-- Problem details --
In the entries below, return only the line containing "DFT results" and those after it, exactly, through the last line.

(Saved data entries)
At the HSE level, PdCuAsO (P4/nmm, no. 129) shows a volume of 17 Å³ per atom.

According to SevenNet-0 (machine-learned potential), Sr₂MnO₃ (Immm, no. 71) has a shear modulus (Hill average) of 42.57 GPa, a Young's modulus (Hill average) of 107.6 GPa, a Poisson's ratio (Hill average) of 0.264, a longitudinal speed of sound in a polycrystal of 5.202 km/s, a transverse speed of sound in a polycrystal of 2.946 km/s and an elastic Debye temperature of 389.6 K.

According to GGA-PBEsol, TiPTe (Immm, no. 71) has a volume of 18 Å³ per atom.

At the r²SCAN level, Ca₆AgAuSn₄ (I4/mmm, no. 139) (remark: without LO-TO splitting) shows a highest zone-center phonon of 208 cm⁻¹.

DFT results

With r²SCAN with the RPA's correction, we obtain for a neutral Ti vacancy (V_Ti) in tetragonal TiNi2Rh [P4/mmm] an energy of a vacancy of Ti with the RPA's correction of 3.85 eV.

-- Solved problem --
DFT results

With r²SCAN with the RPA's correction, we obtain for a neutral Ti vacancy (V_Ti) in tetragonal TiNi2Rh [P4/mmm] an energy of a vacancy of Ti with the RPA's correction of 3.85 eV.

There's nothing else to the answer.